Your goal
Return the entries below exactly as written.
─── Source data
Calculations on orthorhombic silicon disulfide with r2SCAN+rVV10 yield a percent change of axes for 1 percent of volume (a) of 0.52, a percent change of axes for 1 percent of volume (b) of 0.41 and a percent change of axes for 1 percent of volume (c) of 0.07.

Calculations on holes in the valence band of ZnIn2Se2S2 (P1) with r2SCAN+SOC yield a Seebeck coefficient at 300 K (doping 1e+18 per cm³) of 477 μV/K, a Seebeck coefficient at 300 K (doping 1e+19 per cm³) of 286 μV/K, a Seebeck coefficient at 300 K (doping 1e+20 per cm³) of 135 μV/K and a Seebeck coefficient at 300 K (doping 1e+21 per cm³) of 59 μV/K.

With r2SCAN meta-GGA, we obtain for beta-bismuth trifluoride an isochoric specific heat at 298 K of 0.341 J/(g K).

Calculations on Fe2MoO4 (molybdenum ferrite) (C2/m) with r2SCAN+U (remark: without LO-TO splitting) yield a highest zone-center phonon of 673 cm-1.

With r2SCAN+SOC, we obtain for n-type carriers in InS (indium monosulfide) (R-3m) a Seebeck coefficient at 600 K (doping 1e+18 per cm³) of -368 μV/K, a Seebeck coefficient at 600 K (doping 1e+19 per cm³) of -183 μV/K and a Seebeck coefficient at 600 K (doping 1e+20 per cm³) of -61 μV/K.

With r2SCAN+U+rVV10, we obtain for FeI2 (C2/m) a rms displacement along one axis at 298 K (Fe) of 0.144 Å and a rms displacement along one axis at 298 K (I) of 0.136 Å.

With r2SCAN meta-GGA, we obtain for Ba3Hf2O7 (I4/mmm) (at 600 K) a frequency below which heat is carried (50%) of 60 cm-1 and a frequency below which heat is carried (90%) of 313 cm-1.

With HSE06+SOC, we obtain for n-type carriers in MgB12C2 (C2/c) a Seebeck coefficient at 900 K (doping 1e+18 per cm³) of -630 μV/K, a Seebeck coefficient at 900 K (doping 1e+19 per cm³) of -435 μV/K, a Seebeck coefficient at 900 K (doping 1e+20 per cm³) of -259 μV/K and a Seebeck coefficient at 900 K (doping 1e+21 per cm³) of -121 μV/K.

Calculations on Ca2Mn2Si4O11(OH)4·2H2O (C2) with r2SCAN+U and HSE06 (remark: signs depend on the cell's orientation) yield a piezoelectric strain coefficient (d14) of 1.6 pC/N, a piezoelectric strain coefficient (d16) of 1.2 pC/N, a piezoelectric strain coefficient (d21) of -0.6 pC/N, a piezoelectric strain coefficient (d22) of 0.9 pC/N, a piezoelectric strain coefficient (d23) of 0.4 pC/N and a piezoelectric strain coefficient (d25) of 2.4 pC/N.

Calculations on PdF3 (palladium trifluoride) (P321) with r2SCAN meta-GGA yield a mean on site force constant (Pd) of 424 N/m and a mean on site force constant (F) of 102 N/m.

With r2SCAN meta-GGA, we obtain for NaTiO(PO4) (P21/c) a rms displacement along one axis at 298 K (Na) of 0.144 Å, a rms displacement along one axis at 298 K (Ti) of 0.068 Å, a rms displacement along one axis at 298 K (P) of 0.063 Å and a rms displacement along one axis at 298 K (O) of 0.085 Å.

With HSE06+SOC, we obtain for holes in the valence band of Ba7SrTi8O24 (I4mm) a Seebeck coefficient at 900 K (doping 1e+18 per cm³) of 748 μV/K, a Seebeck coefficient at 900 K (doping 1e+19 per cm³) of 550 μV/K, a Seebeck coefficient at 900 K (doping 1e+20 per cm³) of 352 μV/K and a Seebeck coefficient at 900 K (doping 1e+21 per cm³) of 159 μV/K.

With r2SCAN+SOC, we obtain for n-type carriers in Sr3(BO3)2 (strontium orthoborate) (R-3c) a highest power factor over relaxation time (300 K) of 3.0 ×10¹⁰ W/(m K² s), a highest power factor over relaxation time (600 K) of 8.1 ×10¹⁰ W/(m K² s) and a highest power factor over relaxation time (900 K) of 15 ×10¹⁰ W/(m K² s).

Calculations on CaBiO3 (R3) (at 300 kelvin) with r2SCAN meta-GGA yield a cubic forces at classical thermal displacements percent of harmonic of 17, a four phonon percent of heat carrying phonons scattering of 7 and a tunnelling percent of conductivity of 10.

With HSE06 hybrid DFT, we obtain for Fe3BO6 (Pnma) an electronic permittivity of 5.00, a refractive index of 2.24, a birefringence of 0.100, a reflectance below the gap of 0.146 and an electronic polarisability of 13.1 Å³ per formula unit.

Calculations on NaGaTe2 (I4/mcm) with r2SCAN+rVV10 yield a highest phonon frequency of 240 cm-1, a mean phonon frequency of 113 cm-1, a Debye temperature of the mean phonon frequency of 216 K, a widest phonon gap of 9 cm-1, a zero point energy of 20.9 meV/atom and an isochoric specific heat at 298 K of 0.278 J/(g K).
──────
Result
Calculations on orthorhombic silicon disulfide with r2SCAN+rVV10 yield a percent change of axes for 1 percent of volume (a) of 0.52, a percent change of axes for 1 percent of volume (b) of 0.41 and a percent change of axes for 1 percent of volume (c) of 0.07.

Calculations on holes in the valence band of ZnIn2Se2S2 (P1) with r2SCAN+SOC yield a Seebeck coefficient at 300 K (doping 1e+18 per cm³) of 477 μV/K, a Seebeck coefficient at 300 K (doping 1e+19 per cm³) of 286 μV/K, a Seebeck coefficient at 300 K (doping 1e+20 per cm³) of 135 μV/K and a Seebeck coefficient at 300 K (doping 1e+21 per cm³) of 59 μV/K.

With r2SCAN meta-GGA, we obtain for beta-bismuth trifluoride an isochoric specific heat at 298 K of 0.341 J/(g K).

Calculations on Fe2MoO4 (molybdenum ferrite) (C2/m) with r2SCAN+U (remark: without LO-TO splitting) yield a highest zone-center phonon of 673 cm-1.

With r2SCAN+SOC, we obtain for n-type carriers in InS (indium monosulfide) (R-3m) a Seebeck coefficient at 600 K (doping 1e+18 per cm³) of -368 μV/K, a Seebeck coefficient at 600 K (doping 1e+19 per cm³) of -183 μV/K and a Seebeck coefficient at 600 K (doping 1e+20 per cm³) of -61 μV/K.

With r2SCAN+U+rVV10, we obtain for FeI2 (C2/m) a rms displacement along one axis at 298 K (Fe) of 0.144 Å and a rms displacement along one axis at 298 K (I) of 0.136 Å.

With r2SCAN meta-GGA, we obtain for Ba3Hf2O7 (I4/mmm) (at 600 K) a frequency below which heat is carried (50%) of 60 cm-1 and a frequency below which heat is carried (90%) of 313 cm-1.

With HSE06+SOC, we obtain for n-type carriers in MgB12C2 (C2/c) a Seebeck coefficient at 900 K (doping 1e+18 per cm³) of -630 μV/K, a Seebeck coefficient at 900 K (doping 1e+19 per cm³) of -435 μV/K, a Seebeck coefficient at 900 K (doping 1e+20 per cm³) of -259 μV/K and a Seebeck coefficient at 900 K (doping 1e+21 per cm³) of -121 μV/K.

Calculations on Ca2Mn2Si4O11(OH)4·2H2O (C2) with r2SCAN+U and HSE06 (remark: signs depend on the cell's orientation) yield a piezoelectric strain coefficient (d14) of 1.6 pC/N, a piezoelectric strain coefficient (d16) of 1.2 pC/N, a piezoelectric strain coefficient (d21) of -0.6 pC/N, a piezoelectric strain coefficient (d22) of 0.9 pC/N, a piezoelectric strain coefficient (d23) of 0.4 pC/N and a piezoelectric strain coefficient (d25) of 2.4 pC/N.

Calculations on PdF3 (palladium trifluoride) (P321) with r2SCAN meta-GGA yield a mean on site force constant (Pd) of 424 N/m and a mean on site force constant (F) of 102 N/m.

With r2SCAN meta-GGA, we obtain for NaTiO(PO4) (P21/c) a rms displacement along one axis at 298 K (Na) of 0.144 Å, a rms displacement along one axis at 298 K (Ti) of 0.068 Å, a rms displacement along one axis at 298 K (P) of 0.063 Å and a rms displacement along one axis at 298 K (O) of 0.085 Å.

With HSE06+SOC, we obtain for holes in the valence band of Ba7SrTi8O24 (I4mm) a Seebeck coefficient at 900 K (doping 1e+18 per cm³) of 748 μV/K, a Seebeck coefficient at 900 K (doping 1e+19 per cm³) of 550 μV/K, a Seebeck coefficient at 900 K (doping 1e+20 per cm³) of 352 μV/K and a Seebeck coefficient at 900 K (doping 1e+21 per cm³) of 159 μV/K.

With r2SCAN+SOC, we obtain for n-type carriers in Sr3(BO3)2 (strontium orthoborate) (R-3c) a highest power factor over relaxation time (300 K) of 3.0 ×10¹⁰ W/(m K² s), a highest power factor over relaxation time (600 K) of 8.1 ×10¹⁰ W/(m K² s) and a highest power factor over relaxation time (900 K) of 15 ×10¹⁰ W/(m K² s).

Calculations on CaBiO3 (R3) (at 300 kelvin) with r2SCAN meta-GGA yield a cubic forces at classical thermal displacements percent of harmonic of 17, a four phonon percent of heat carrying phonons scattering of 7 and a tunnelling percent of conductivity of 10.

With HSE06 hybrid DFT, we obtain for Fe3BO6 (Pnma) an electronic permittivity of 5.00, a refractive index of 2.24, a birefringence of 0.100, a reflectance below the gap of 0.146 and an electronic polarisability of 13.1 Å³ per formula unit.

Calculations on NaGaTe2 (I4/mcm) with r2SCAN+rVV10 yield a highest phonon frequency of 240 cm-1, a mean phonon frequency of 113 cm-1, a Debye temperature of the mean phonon frequency of 216 K, a widest phonon gap of 9 cm-1, a zero point energy of 20.9 meV/atom and an isochoric specific heat at 298 K of 0.278 J/(g K).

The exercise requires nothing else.